_Action item_
Starting at the line below holding "β-AlGaO3) -0.10 eV" and stopping at the line holding "SrHfO3) -1.10 eV", print every line exactly, both ends included, and leave the rest out.

Saved data entries
----------

# Output of a DFT surrogate for materials that may not exist

We ran ML-r2SCAN+U on MgZrTeO$_6$ (space group P$\bar{3}$1c) (300 K) and found that its phonon frequency at which cumulative κ$_{lat}$ reaches 90% of the total is 224 1/cm.
We ran ML-r²SCAN on AgSbO (space group P2$_1$3) (300 K) and found that its phonon frequency at which cumulative κ$_{lat}$ reaches 90% of the total is 104 1/cm.
We ran ML-r²SCAN on CdMgSe$_2$ (space group Pna2$_1$) (300 K) and found that its phonon frequency at which cumulative κ$_{lat}$ reaches 90% of the total is 72.1 1/cm.
We ran ML-r2SCAN+rVV10 on Mg$_6$Si$_8$Sb$_6$Se$_6$O$_{27}$ (space group P$\bar{1}$) (300 K) and found that its phonon frequency at which cumulative κ$_{lat}$ reaches 90% of the total is 160 1/cm.
When VSiO(PO$_4$)$_2$ (space group P4/ncc) (300 K) is calculated with ML-r²SCAN, the phonon frequency at which cumulative κ$_{lat}$ reaches 90% of the total is 371 1/cm.
We ran ML-r²SCAN on SrGa$_4$O$_7$ (space group Pmn2$_1$) (300 K) and found that its phonon frequency at which cumulative κ$_{lat}$ reaches 90% of the total is 337 1/cm.
We ran ML-r²SCAN on Ca$_3$Lu$_2$V$_4$Ga$_4$As$_8$O$_{42}$ (space group C2) (300 K) and found that its phonon frequency at which cumulative κ$_{lat}$ reaches 90% of the total is 249 1/cm.
When AlSbO$_3$ (space group R$\bar{3}$) (300 K) is calculated with ML-r2SCAN+rVV10, the phonon frequency at which cumulative κ$_{lat}$ reaches 90% of the total is 170 1/cm.
We ran ML-r²SCAN on LiZr$_2$(AsO$_4$)$_3$ (space group R$\bar{3}$c) (300 K) and found that its phonon frequency at which cumulative κ$_{lat}$ reaches 90% of the total is 234 1/cm.
When Sr$_9$Ga$_2$P$_7$N (space group P$\bar{1}$) (300 K) is calculated with ML-r²SCAN, the phonon frequency at which cumulative κ$_{lat}$ reaches 90% of the total is 94 1/cm.
We ran ML-r2SCAN+U on SrCo(SeO4)2 (space group C2/c) (at 300 K) and found that its phonon frequency at which cumulative κ$_{lat}$ reaches 90% of the total is 190 1/cm.
We ran ML-r2SCAN+rVV10 on Hg$_3$(FeO$_3$)$_2$ (space group R$\bar{3}$c) (300 K) and found that its phonon frequency at which cumulative κ$_{lat}$ reaches 90% of the total is 162 1/cm.
When Ba$_7$Cl$_2$Br$_{12}$ (space group P$\bar{6}$) (300 K) is calculated with ML-r²SCAN, the phonon frequency at which cumulative κ$_{lat}$ reaches 90% of the total is 79 1/cm.
We ran ML-r2SCAN+rVV10 on RbPSeO$_2$ (space group Immm) (300 K) and found that its phonon frequency at which cumulative κ$_{lat}$ reaches 90% of the total is 201 1/cm.
When Y$_2$OSe$_2$ (space group P2$_1$/c) (300 K) is calculated with ML-r²SCAN, the phonon frequency at which cumulative κ$_{lat}$ reaches 90% of the total is 140 1/cm.
We ran ML-r²SCAN on Y$_5$Mg$_2$B$_5$O$_{17}$ (space group Ia$\bar{3}$d) (300 K) and found that its phonon frequency at which cumulative κ$_{lat}$ reaches 90% of the total is 156 1/cm.
We ran ML-r²SCAN on CsSi$_3$AlO$_8$ (space group P6$_3$/mmc) (300 K) and found that its phonon frequency at which cumulative κ$_{lat}$ reaches 90% of the total is 432 1/cm.
We ran ML-r2SCAN+rVV10 on mercury gallium sulfide (space group I$\bar{4}$) (300 K) and found that its phonon frequency at which cumulative κ$_{lat}$ reaches 90% of the total is 84 1/cm.
When Li$_4$RhNbO$_6$ (space group C2) (300 K) is calculated with ML-r²SCAN, the phonon frequency at which cumulative κ$_{lat}$ reaches 90% of the total is 252 1/cm.
We ran ML-r²SCAN on Mg$_2$SiTe$_4$ (space group Pnma) (300 K) and found that its phonon frequency at which cumulative κ$_{lat}$ reaches 90% of the total is 76 1/cm.
We ran ML-r²SCAN on Li$_3$Cd$_2$Cu$_4$BSb$_2$Te$_{12}$ (space group P$\bar{1}$) (300 K) and found that its phonon frequency at which cumulative κ$_{lat}$ reaches 90% of the total is 57.0 1/cm.
We ran ML-r²SCAN on Mg2GaAlO5 (space group Ima2) (at 300 K) and found that its phonon frequency at which cumulative κ$_{lat}$ reaches 90% of the total is 250 1/cm.
When CuScSnS3 (space group Pnma) (at 300 K) is calculated with ML-r²SCAN, the phonon frequency at which cumulative κ$_{lat}$ reaches 90% of the total is 187 1/cm.
When NaPr$_2$(CN$_2$)$_2$F$_3$ (space group C2/c) (300 K) is calculated with ML-r²SCAN, the phonon frequency at which cumulative κ$_{lat}$ reaches 90% of the total is 157 1/cm.
When CsPOS$_2$ (space group Pnna) (300 K) is calculated with ML-r2SCAN+rVV10, the phonon frequency at which cumulative κ$_{lat}$ reaches 90% of the total is 173 1/cm.
We ran ML-r2SCAN+rVV10 on AlAsS$_4$ (space group P$\bar{4}$2c) (300 K) and found that its phonon frequency at which cumulative κ$_{lat}$ reaches 90% of the total is 241 1/cm.
When YMgAsO (space group P4/nmm) (at 300 K) is calculated with ML-r²SCAN, the phonon frequency at which cumulative κ$_{lat}$ reaches 90% of the total is 394 1/cm.
We ran ML-r²SCAN on InP$_2$ (space group P4$_3$2$_1$2) (300 K) and found that its phonon frequency at which cumulative κ$_{lat}$ reaches 90% of the total is 69.9 1/cm.
When MgHg$_2$Zn$_2$Te$_5$ (space group I$\bar{4}$m2) (300 K) is calculated with ML-r2SCAN+rVV10, the phonon frequency at which cumulative κ$_{lat}$ reaches 90% of the total is 82 1/cm.
When Ca$_4$Sc$_3$Ta$_7$Pt$_3$O$_{32}$ (space group P4$_2$nm) (300 K) is calculated with ML-r²SCAN, the phonon frequency at which cumulative κ$_{lat}$ reaches 90% of the total is 177 1/cm.
When MnSbV4O12 (space group C2/c) (at 300 K) is calculated with ML-r2SCAN+U, the phonon frequency at which cumulative κ$_{lat}$ reaches 90% of the total is 282 1/cm.
When BiAuW$_2$O$_8$ (space group C2/m) (300 K) is calculated with ML-r2SCAN+rVV10, the phonon frequency at which cumulative κ$_{lat}$ reaches 90% of the total is 350 1/cm.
formula	theory	remark	result
β-Al1.5In0.5O3/β-Al0.5Ga1.5O3 on β-Al0.25In0.25Ga1.5O3(010)	an ML model of a dielectric-dependent hybrid + SOC	this method failed a lab check	valence band discontinuity ΔEv (positive if higher in β-Al1.5In0.5O3) -0.34 eV
BiAlO3/Bi0.5La0.5GaO3 heterojunction (substrate: KTa0.5Nb0.5O3(001))	an ML model of a dielectric-dependent hybrid + SOC	this method failed a lab check	valence band discontinuity ΔEv (positive if higher in BiAlO3) -0.05 eV
KTa0.5Nb0.5O3/KNbO3 on CaZr0.75Hf0.25O3(001)	an ML model of a dielectric-dependent hybrid + SOC	this method failed a lab check	valence band discontinuity ΔEv (positive if higher in KTa0.5Nb0.5O3) -0.09 eV
β-Ga0.75Al1.25O3/β-In0.25Al0.75GaO3 heterojunction (substrate: β-Al0.75Ga1.25O3(001))	an ML model of a dielectric-dependent hybrid + SOC	this method failed a lab check	valence band discontinuity ΔEv (positive if higher in β-Al1.25Ga0.75O3) -0.22 eV
β-AlGaO3/β-AlGa0.5In0.5O3 heterojunction (substrate: β-In2O3(−201))	an ML model of a dielectric-dependent hybrid + SOC	this method failed a lab check	valence band discontinuity ΔEv (positive if higher in β-AlGaO3) -0.10 eV
SrHfO3/AgSbO3 heterojunction (substrate: PrScO3(001))	an ML model of a dielectric-dependent hybrid + SOC	this method failed a lab check	valence band discontinuity ΔEv (positive if higher in SrHfO3) -1.10 eV
BiAl0.5Sc0.5O3/KNb0.75Sb0.25O3 on KTaO3(001)	an ML model of a dielectric-dependent hybrid + SOC	this method failed a lab check	valence band discontinuity ΔEv (positive if higher in BiAl0.5Sc0.5O3) 0.72 eV
β-Al0.5In0.5GaO3/β-AlIn0.25Ga0.75O3 on β-Al0.5Ga1.5O3(−201)	an ML model of a dielectric-dependent hybrid + SOC	this method failed a lab check	valence band discontinuity ΔEv (positive if higher in β-Al0.5In0.5GaO3) 0.49 eV
β-Ga1.5Al0.5O3/β-In0.5Al0.5GaO3 heterojunction (substrate: β-Al1.25In0.5Ga0.25O3(−201))	an ML model of a dielectric-dependent hybrid + SOC	this method failed a lab check	valence band discontinuity ΔEv (positive if higher in β-Al0.5Ga1.5O3) -0.37 eV
β-In0.5Al0.5GaO3/β-Ga1.5Al0.5O3 heterojunction (substrate: β-Ga2O3(−201))	an ML model of a dielectric-dependent hybrid + SOC	this method failed a lab check	valence band discontinuity ΔEv (positive if higher in β-Al0.5In0.5GaO3) 0.42 eV
KNbO3/Ba0.5Sr0.5TiO3 on SrTiO3(001)	an ML model of a dielectric-dependent hybrid + SOC	this method failed a lab check	valence band discontinuity ΔEv (positive if higher in KNbO3) -0.33 eV
Y0.5Bi0.5Sc0.5In0.5O3/CaSn0.75Hf0.25O3 heterojunction (substrate: NdGaO3(001))	an ML model of a dielectric-dependent hybrid + SOC	this method failed a lab check	valence band discontinuity ΔEv (positive if higher in Y0.5Bi0.5Sc0.5In0.5O3) 1.77 eV
β-Ga1.25Al0.75O3/β-AlGaO3 heterojunction (substrate: β-Ga2O3(010))	an ML model of a dielectric-dependent hybrid + SOC	this method failed a lab check	valence band discontinuity ΔEv (positive if higher in β-Al0.75Ga1.25O3) 0.03 eV
β-Ga0.75Al1.25O3/β-Ga1.75In0.25O3 heterojunction (substrate: β-Al1.25In0.25Ga0.5O3(010))	an ML model of a dielectric-dependent hybrid + SOC	this method failed a lab check	valence band discontinuity ΔEv (positive if higher in β-Al1.25Ga0.75O3) -0.06 eV
β-In0.5Al0.5GaO3/β-Ga0.5Al1.5O3 heterojunction (substrate: β-Al0.5In0.25Ga1.25O3(−201))	an ML model of a dielectric-dependent hybrid + SOC	this method failed a lab check	valence band discontinuity ΔEv (positive if higher in β-Al0.5In0.5GaO3) 0.74 eV
β-Al0.25In0.5Ga1.25O3/β-Ga1.25Al0.75O3 heterojunction (substrate: β-Al1.5In0.25Ga0.25O3(001))	an ML model of a dielectric-dependent hybrid + SOC	this method failed a lab check	valence band discontinuity ΔEv (positive if higher in β-Al0.25In0.5Ga1.25O3) 0.32 eV
β-Al0.75In0.25GaO3/β-Al0.75Ga1.25O3 on β-Al1.5In0.5O3(001)	an ML model of a dielectric-dependent hybrid + SOC	this method failed a lab check	valence band discontinuity ΔEv (positive if higher in β-Al0.75In0.25GaO3) 0.01 eV
Ba0.5Pb0.5Hf0.75Ti0.25O3/LaScO3 on BaZrO3(001)	an ML model of a dielectric-dependent hybrid + SOC	this method failed a lab check	valence band discontinuity ΔEv (positive if higher in Ba0.5Pb0.5Hf0.75Ti0.25O3) 0.45 eV
YScO3/SrTiO3 on Sr0.5Pb0.5SnO3(001)	an ML model of a dielectric-dependent hybrid + SOC	this method failed a lab check	valence band discontinuity ΔEv (positive if higher in YScO3) -0.38 eV
BaGe0.5Ti0.5O3/YScO3 heterojunction (substrate: YScO3(001))	an ML model of a dielectric-dependent hybrid + SOC	this method failed a lab check	valence band discontinuity ΔEv (positive if higher in BaTi0.5Ge0.5O3) 0.03 eV
PbZr0.25Ti0.75O3/CaSnO3 on KNbO3(001)	an ML model of a dielectric-dependent hybrid + SOC	this method failed a lab check	valence band discontinuity ΔEv (positive if higher in PbZr0.25Ti0.75O3) 1.77 eV
β-Al0.5In0.25Ga1.25O3/β-Al0.75In0.25GaO3 on β-Al1.5In0.5O3(001)	an ML model of a dielectric-dependent hybrid + SOC	this method failed a lab check	valence band discontinuity ΔEv (positive if higher in β-Al0.5In0.25Ga1.25O3) 0.10 eV
La0.5Y0.5ScO3/PbHfO3 on KTa0.5Sb0.5O3(001)	an ML model of a dielectric-dependent hybrid + SOC	this method failed a lab check	valence band discontinuity ΔEv (positive if higher in La0.5Y0.5ScO3) -0.71 eV
LaScO3/Sr0.5Ba0.5TiO3 heterojunction (substrate: LaYO3(001))	an ML model of a dielectric-dependent hybrid + SOC	this method failed a lab check	valence band discontinuity ΔEv (positive if higher in LaScO3) -0.46 eV
SrHf0.75Ge0.25O3/LaGa0.75Sc0.25O3 on SrZrO3(001)	an ML model of a dielectric-dependent hybrid + SOC	this method failed a lab check	valence band discontinuity ΔEv (positive if higher in SrHf0.75Ge0.25O3) -0.45 eV
SrHfO3/BaGeO3 heterojunction (substrate: YScO3(001))	an ML model of a dielectric-dependent hybrid + SOC	this method failed a lab check	valence band discontinuity ΔEv (positive if higher in SrHfO3) -0.53 eV
β-Al1.25In0.5Ga0.25O3/β-Ga2O3 on β-Al0.75Ga1.25O3(−201)	an ML model of a dielectric-dependent hybrid + SOC	this method failed a lab check	valence band discontinuity ΔEv (positive if higher in β-Al1.25In0.5Ga0.25O3) 0.16 eV
β-Ga1.5Al0.5O3/β-Ga0.75Al1.25O3 heterojunction (substrate: β-Al0.5In0.5GaO3(001))	an ML model of a dielectric-dependent hybrid + SOC	this method failed a lab check	valence band discontinuity ΔEv (positive if higher in β-Al0.5Ga1.5O3) 0.23 eV
BaZrO3/Ba0.5Ca0.5Hf0.25Sn0.75O3 heterojunction (substrate: SrTiO3(001))	an ML model of a dielectric-dependent hybrid + SOC	this method failed a lab check	valence band discontinuity ΔEv (positive if higher in BaZrO3) 0.42 eV
β-Al1.25In0.25Ga0.5O3/β-AlIn0.25Ga0.75O3 on β-AlGaO3(010)	an ML model of a dielectric-dependent hybrid + SOC	this method failed a lab check	valence band discontinuity ΔEv (positive if higher in β-Al1.25In0.25Ga0.5O3) -0.07 eV
PbHfO3/LaAl0.5Y0.5O3 on BiAl0.25Sc0.75O3(001)	an ML model of a dielectric-dependent hybrid + SOC	this method failed a lab check	valence band discontinuity ΔEv (positive if higher in PbHfO3) 0.88 eV
β-Ga2O3/β-In0.5Al1.5O3 heterojunction (substrate: β-Al0.75In0.5Ga0.75O3(001))	an ML model of a dielectric-dependent hybrid + SOC	this method failed a lab check	valence band discontinuity ΔEv (positive if higher in β-Ga2O3) 0.34 eV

----------

_Result_
β-AlGaO3/β-AlGa0.5In0.5O3 heterojunction (substrate: β-In2O3(−201))	an ML model of a dielectric-dependent hybrid + SOC	this method failed a lab check	valence band discontinuity ΔEv (positive if higher in β-AlGaO3) -0.10 eV
SrHfO3/AgSbO3 heterojunction (substrate: PrScO3(001))	an ML model of a dielectric-dependent hybrid + SOC	this method failed a lab check	valence band discontinuity ΔEv (positive if higher in SrHfO3) -1.10 eV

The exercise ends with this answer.